• [Exercise details]: After locating the line that contains "As 6.859 12.283 7.571" in the data below, set down exactly that line and each one after it through the line that contains "As 1.751 9.267 7.886", and nothing more.

• [Source data]:
BEGIN
As 16.02 7.206 9.318
As -3.564 10.283 9.337
As 0.021 10.258 9.346
As -0.01 16.475 9.333
As 19.865 1.071 9.425
As 17.809 4.136 9.404
As 5.455 13.115 9.431
As -1.791 13.372 9.355
As 1.769 13.361 9.435
As 15.924 1.145 9.521
As 3.412 16.499 9.545
As 6.827 16.634 10.559

A slab (As72Ti), relaxed in r2SCAN+rVV10:
73
Lattice="21.371 0 0 -10.6855 18.5078 0 0 0 17" pbc="T T F"
As 10.69 18.149 6.752
As -8.779 15.375 8.027
As 8.774 15.375 8.029
As 7.15 0.011 8.247
As 10.688 0.01 8.219
As 10.685 12.332 8.185
As -5.325 15.453 8.248
As 14.223 0.011 8.258
As 8.897 3.103 8.295
As 12.476 3.102 8.3
As 10.686 6.188 8.313
As 8.892 9.261 8.306
As 12.478 9.261 8.305
As -7.116 12.34 8.274
As -3.555 12.321 8.321
As 3.555 12.322 8.328
As 7.115 12.34 8.28
As -1.78 15.403 8.252
As 1.781 15.403 8.258
As 5.322 15.451 8.258
As 5.329 3.067 8.431
As 16.044 3.066 8.441
As 7.113 6.178 8.36
As 14.258 6.177 8.363
As -5.331 9.245 8.383
As 5.331 9.247 8.386
As 0.001 12.3 8.35
As 3.501 0.114 8.467
As 17.868 0.111 8.472
As -3.545 6.156 8.497
As 3.544 6.157 8.493
As -1.771 9.216 8.467
As 1.771 9.217 8.469
As 0 6.094 8.683
As 10.683 16.773 8.712
Ti 0.001 0.859 8.807
As -1.715 3.048 8.835
As 1.713 3.046 8.836
As 8.927 1.015 9.616
As 12.443 1.015 9.622
As 10.686 10.328 9.631
As -5.35 13.402 9.638
As 5.349 13.401 9.648
As 8.942 13.418 9.555
As 12.431 13.417 9.552
As -7.17 16.417 9.587
As 7.169 16.415 9.594
As -3.541 16.465 9.62
As -0.002 16.461 9.597
As 3.539 16.464 9.631
As 5.447 0.972 9.742
As 7.155 4.119 9.728
As 10.685 4.12 9.666
As 14.216 4.12 9.734
As 8.916 7.217 9.695
As 12.455 7.218 9.696
As 7.14 10.31 9.698
As 14.232 10.311 9.694
As -1.782 13.382 9.675
As 1.78 13.382 9.681
As 15.927 0.972 9.752
As 5.377 7.206 9.783
As 15.994 7.208 9.785
As -3.577 10.308 9.759
As -0.001 10.302 9.807
As 3.576 10.307 9.764
As 3.653 4.123 9.909
As 17.719 4.123 9.917
As -1.821 7.217 9.924
As 1.822 7.216 9.924
As 2.065 1.004 10.248
As 19.307 1.005 10.248
As -0.001 4.157 10.239

A slab (As72Ti, net moment 2 μB), relaxed in r2SCAN+rVV10:
73
Lattice="21.371 0 0 -10.6855 18.5078 0 0 0 17" pbc="T T F"
As 10.734 18.04 6.843
As 10.682 0.007 7.821
As 8.817 15.364 7.841
As 7.113 0.001 7.857
As 14.252 0.002 7.853
As 8.888 3.105 7.905
As 12.481 3.104 7.903
As 10.687 12.306 7.939
As -8.815 15.355 7.858
As -1.794 15.404 7.862
As 1.789 15.404 7.858
As -5.368 15.456 7.948
As 5.363 15.454 7.934
As 7.101 6.169 8.022
As 10.685 6.18 7.964
As 14.268 6.169 8.017
As -5.338 9.245 8.029
As 5.338 9.247 8.029
As 8.894 9.243 7.993
As 12.476 9.245 7.996
As -3.57 12.327 7.958
As -0.002 12.306 7.955
As 3.566 12.325 7.951
As 7.129 12.329 7.971
As 14.242 12.327 7.983
As 5.284 3.083 8.104
As 16.085 3.081 8.094
As -1.775 9.222 8.094
As 1.774 9.221 8.095
As -3.539 6.151 8.164
As 3.541 6.153 8.174
As 3.361 0.076 8.281
As 17.992 0.078 8.262
As 0.001 6.114 8.333
As -1.7 3.041 8.53
As 1.709 3.047 8.543
Ti 0.013 0.857 8.901
As 10.687 16.617 8.877
As 8.909 1.015 9.218
As 12.457 1.014 9.216
As -0.001 16.46 9.197
As 3.534 16.471 9.246
As 10.685 4.094 9.284
As 10.683 10.279 9.346
As -5.342 13.392 9.318
As -1.779 13.388 9.289
As 1.778 13.388 9.285
As 5.341 13.392 9.306
As 8.929 13.367 9.309
As 12.44 13.356 9.324
As -3.535 16.473 9.253
As 5.426 0.973 9.38
As 15.942 0.972 9.374
As 7.154 4.097 9.369
As 14.218 4.097 9.363
As 5.372 7.218 9.442
As 8.912 7.187 9.362
As 12.459 7.186 9.36
As 16.001 7.212 9.436
As -3.576 10.312 9.393
As -0.001 10.317 9.421
As 3.575 10.314 9.391
As 7.131 10.293 9.373
As 14.242 10.287 9.379
As -7.167 16.381 9.385
As 7.162 16.383 9.366
As 17.71 4.146 9.621
As 3.667 4.153 9.636
As -1.82 7.241 9.57
As 1.817 7.242 9.575
As -0.002 4.202 9.907
As 19.215 1.123 10.13
As 2.159 1.135 10.157

A slab (As72Ti, charge +1, net moment 1 μB), relaxed in r2SCAN+rVV10:
73
Lattice="21.371 0 0 -10.6855 18.5078 0 0 0 17" pbc="T T F"
As 10.699 18.109 6.735
As -8.762 15.356 7.978
As 8.763 15.357 7.973
As -0.001 18.497 8.045
As 8.89 3.093 8.06
As 12.48 3.093 8.056
As 7.1 6.176 8.143
As 10.685 6.184 8.075
As 14.27 6.176 8.135
As 8.889 9.259 8.117
As 12.482 9.26 8.114
As 10.686 12.321 8.066
As -1.783 15.397 8.125
As 1.783 15.396 8.124
As 5.336 15.446 8.147
As -3.561 18.497 8.068
As 3.559 18.497 8.063
As 5.303 3.076 8.231
As 16.069 3.075 8.222
As -5.32 9.256 8.215
As 5.321 9.256 8.221
As -7.112 12.35 8.152
As -3.554 12.327 8.204
As 0 12.304 8.236
As 3.554 12.326 8.205
As 7.112 12.35 8.152
As -5.337 15.448 8.152
As -3.52 6.161 8.329
As 3.522 6.162 8.338
As -1.763 9.222 8.34
As 1.764 9.222 8.343
As 3.404 0.081 8.405
As 17.963 0.081 8.395
As 0.001 6.087 8.583
As 10.686 16.73 8.728
As -1.684 3.027 8.796
As 1.688 3.028 8.805
Ti 0.005 0.845 8.855
As 8.913 1.033 9.423
As 12.458 1.033 9.42
As 10.687 4.114 9.425
As 15.942 0.994 9.549
As 7.161 4.115 9.507
As 14.212 4.115 9.5
As 8.917 7.195 9.479
As 12.456 7.195 9.475
As 7.147 10.293 9.537
As 10.686 10.287 9.47
As 14.226 10.291 9.534
As -5.35 13.393 9.539
As 5.35 13.394 9.538
As 8.948 13.384 9.465
As 12.423 13.381 9.467
As -7.164 16.397 9.543
As 7.163 16.398 9.536
As -3.538 16.479 9.494
As 0 16.47 9.462
As 3.538 16.479 9.49
As 5.429 0.994 9.557
As 5.387 7.199 9.602
As 15.985 7.197 9.594
As -3.584 10.302 9.628
As 3.584 10.303 9.633
As -1.783 13.387 9.566
As 1.783 13.388 9.566
As -0.001 10.305 9.694
As 3.685 4.143 9.768
As 17.688 4.14 9.757
As -1.831 7.223 9.799
As 1.829 7.224 9.804
As -0.002 4.191 10.196
As 2.077 1.024 10.265
As 19.295 1.021 10.252

A slab (As72Ti, charge +1, net moment 1 μB), relaxed in r2SCAN+rVV10:
73
Lattice="21.371 0 0 -10.6855 18.5078 0 0 0 17" pbc="T T F"
As 9.25 15.224 6.448
As 10.77 12.231 7.434
As -8.768 15.404 7.432
As 3.597 0.007 7.578
As -0.084 0.258 7.568
As 8.917 9.222 7.583
As 6.859 12.283 7.571
As 5.341 3.104 7.686
As 8.926 3.074 7.744
As 10.711 6.147 7.733
As 7.107 6.164 7.689
As 12.496 9.238 7.723
As -7.081 12.315 7.696
As -5.313 15.407 7.719
As -3.528 18.499 7.729
As 1.766 3.141 7.75
As 3.54 6.184 7.778
As 5.288 9.241 7.755
As 12.501 3.061 7.889
As -0.025 6.191 7.883
As 14.275 6.157 7.883
As -5.324 9.246 7.875
As -1.785 9.258 7.943
As 1.751 9.267 7.886
As -3.545 12.328 7.875
As -1.755 15.406 7.882
As 0.039 18.491 7.888
As 16.057 3.078 8.034
As 19.533 3.1 8.022
As 17.809 6.158 7.988
As 0.011 12.347 7.991
As 3.521 12.381 8.026
As 1.803 15.404 8.036
As 3.62 18.475 8.138
As 8.859 13.518 8.299
As 10.533 16.416 8.297
Ti 8.011 15.94 8.497
As 5.49 15.463 8.705
As 7.163 18.363 8.704
As 12.4 13.406 8.884
As 1.816 0.992 8.976
As 5.324 1.027 9.026
As 8.897 7.215 9.031
As 7.174 10.272 8.982
As 10.649 10.297 8.987
As -7.153 16.478 8.983
As 3.585 4.107 9.115
As 7.119 4.116 9.074
As 5.36 7.182 9.118
As 14.207 10.312 9.146
As -5.387 13.389 9.144
As -3.593 16.474 9.148
As 8.881 1.045 9.156
As 0.052 4.131 9.244
As 10.661 4.126 9.158
As 1.799 7.188 9.219
As 12.432 7.215 9.151
As 3.572 10.23 9.248
As 12.42 1.056 9.335
As 14.216 4.133 9.31
As -1.765 7.207 9.322
As 16.001 7.224 9.298
As -3.585 10.297 9.284
As 0.001 10.266 9.324
As -1.817 13.38 9.298
As -0.032 16.471 9.309
As 19.851 1.087 9.43
As 17.797 4.148 9.431
As 5.423 13.113 9.433
As 1.745 13.363 9.434
As 15.942 1.14 9.583
As 3.425 16.473 9.585
As 6.78 16.652 10.552

A slab (As72Ti, charge +1, net moment 1 μB), relaxed in r2SCAN+rVV10:
73
Lattice="21.371 0 0 -10.6855 18.5078 0 0 0 17" pbc="T T F"
As 9.441 15.016 6.886
As -8.749 15.37 7.374
As 10.752 12.125 7.513
As -7.023 12.241 7.624
As 7.056 12.297 7.584
As -5.231 15.389 7.64
As -7.148 18.492 7.62
As 8.953 9.181 7.739
As 21.143 0.076 7.795
As 5.334 3.084 7.789
As 7.127 6.138 7.837
As 5.339 9.227 7.776
As -3.479 12.285 7.828
As -3.547 18.503 7.816
As 1.704 3.096 7.894
As 3.53 6.151 7.874
As 12.519 9.155 7.857
As 1.791 9.255 7.918
As 0.06 12.337 7.929
As 3.598 12.413 7.886
As -1.686 15.425 7.878
As 8.933 3.077 7.978
As 10.72 6.124 8.012
As -5.278 9.172 7.986
As -1.747 9.207 8.028
As 1.857 15.482 8.036
Ti 8.317 16.879 8.017
As 10.711 0.028 8.093
As -0.034 6.153 8.083
As 14.267 6.132 8.205
As 12.49 3.086 8.304
As 17.819 6.103 8.293
As 5.554 15.59 8.286
As 19.506 3.05 8.361
As 14.258 0.092 8.469
As 15.983 3.123 8.557
As 8.984 13.38 8.675
As 12.482 13.341 8.811
As 10.752 16.25 8.753
As -7.093 16.383 8.917
As 17.553 0.167 8.954
As 7.178 10.295 9.046
As 1.765 0.917 9.085
As 5.263 0.992 9.101
As 10.713 10.253 9.112
As -5.338 13.36 9.052
As -3.565 16.42 9.146
As 3.572 4.063 9.216
As 7.07 4.1 9.236
As 5.352 7.193 9.194
As 8.867 7.214 9.229
As 3.634 10.304 9.208
As 14.257 10.315 9.183
As 5.497 13.297 9.233
As -1.761 13.366 9.246
As 8.808 1.014 9.334
As 1.835 7.21 9.325
As -3.536 10.314 9.322
As 0.056 10.297 9.333
As 1.83 13.368 9.326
END
• [Result below]:
As 6.859 12.283 7.571
As 5.341 3.104 7.686
As 8.926 3.074 7.744
As 10.711 6.147 7.733
As 7.107 6.164 7.689
As 12.496 9.238 7.723
As -7.081 12.315 7.696
As -5.313 15.407 7.719
As -3.528 18.499 7.729
As 1.766 3.141 7.75
As 3.54 6.184 7.778
As 5.288 9.241 7.755
As 12.501 3.061 7.889
As -0.025 6.191 7.883
As 14.275 6.157 7.883
As -5.324 9.246 7.875
As -1.785 9.258 7.943
As 1.751 9.267 7.886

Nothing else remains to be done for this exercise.